### WHAT YOU ARE ASKED TO DO
Your answer should repeat exactly the line containing "aluminum on the" and all lines after it through the end of the material below, with no other text.

***

{"compound": "D03 TaW3", "method": "DFT-LDA", "lattice parameter a [Å]": 6.315, "density ρ [g cm⁻³]": 19.32, "average distance from each atom to its closest neighbor [Å]": 2.735, "shortest interatomic distance [Å]": 2.735}
{"compound": "YSc4Al2N7", "space_group": "No. 8", "method": "GGA-PBEsol", "mean atomic volume [A^3/atom]": 10.9}
{"compound": "SrPbSiGeO6", "space_group": "No. 47", "method": "MACE-MPA-0 (machine-learned potential)", "isotropic shear modulus μ (Hill approximation) [GPa]": 101.8, "isotropic Young's modulus in the Voigt–Reuss–Hill (VRH) scheme [GPa]": 252.4, "max. Γ phonon freq. (computed cell) [1/cm]": 669.5, "energy relative to the composition-weighted average of SrPbGe2O6 and SrPbSi2O6 in their P4/mmm forms [meV/atom]": 0.484}
{"compound": "MgHfN2 (110) surface", "space_group": "No. 122", "system": "5.1 Å film", "method": "PET-OMat-S (machine-learned potential)", "surface energy σ [J/m²]": 1.76}
{"compound": "GaAlNP", "space_group": "No. 156", "system": "substitutional lead on the gallium site, 1 in 9", "method": "rSCAN", "remark": "doubtful: it includes the strain energy of another functional's geometry", "energy of substitution [eV]": 1.54}
{"compound": "ordered MoSe0.5Te1.5", "space_group": "No. 11", "system": "two-dimensional crystal, 1 layer", "method": "DFT-LDA", "theoretical direct band gap [eV]": 1.214}
{"compound": "HfSi2", "space_group": "Fddd", "method": "GGA-PBE", "electronic DOS in a window of about ±0.4 eV centered on the Fermi energy [states/eV per atom]": 0.315}
{"compound": "delta′-Ti2N", "method": "GGA-PBE", "electronic DOS in a window of about ±0.2 eV centered on the Fermi energy [states/eV per atom]": 0.422}
{"compound": "Heusler Ru2FeSi (110) surface", "system": "8.3 Å film", "method": "r2SCAN meta-GGA", "magnetic moment per atom [Bohr magnetons per atom]": 1.01}
{"compound": "rutile GeO2", "system": "substitutional aluminum on the germanium site, 1 in 8", "experiment": "undoped GeO2 (rutile, P42/mnm): band gap = 4.68 eV", "method": "PBE+D3", "theoretical largest Eg near the Fermi energy [eV]": 2.404, "theoretical E_gap (HOMO-LUMO) [eV]": 0.000}
{"compound": "hcp Cs (0001) surface", "system": "8.8 Å film", "method": "DFT-LDA", "electronic DOS in a window of about ±0.2 eV centered on the Fermi energy [states/eV per atom]": 1.018}
{"compound": "Ti4NbAl2C3", "space_group": "No. 160", "system": "substitutional vanadium on the titanium site (site 3 of 4), 25% V", "method": "WC", "electronic DOS in a window of about ±0.4 eV centered on the Fermi energy [states/eV per atom]": 0.405}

***

### RESULT BELOW
{"compound": "rutile GeO2", "system": "substitutional aluminum on the germanium site, 1 in 8", "experiment": "undoped GeO2 (rutile, P42/mnm): band gap = 4.68 eV", "method": "PBE+D3", "theoretical largest Eg near the Fermi energy [eV]": 2.404, "theoretical E_gap (HOMO-LUMO) [eV]": 0.000}
{"compound": "hcp Cs (0001) surface", "system": "8.8 Å film", "method": "DFT-LDA", "electronic DOS in a window of about ±0.2 eV centered on the Fermi energy [states/eV per atom]": 1.018}
{"compound": "Ti4NbAl2C3", "space_group": "No. 160", "system": "substitutional vanadium on the titanium site (site 3 of 4), 25% V", "method": "WC", "electronic DOS in a window of about ±0.4 eV centered on the Fermi energy [states/eV per atom]": 0.405}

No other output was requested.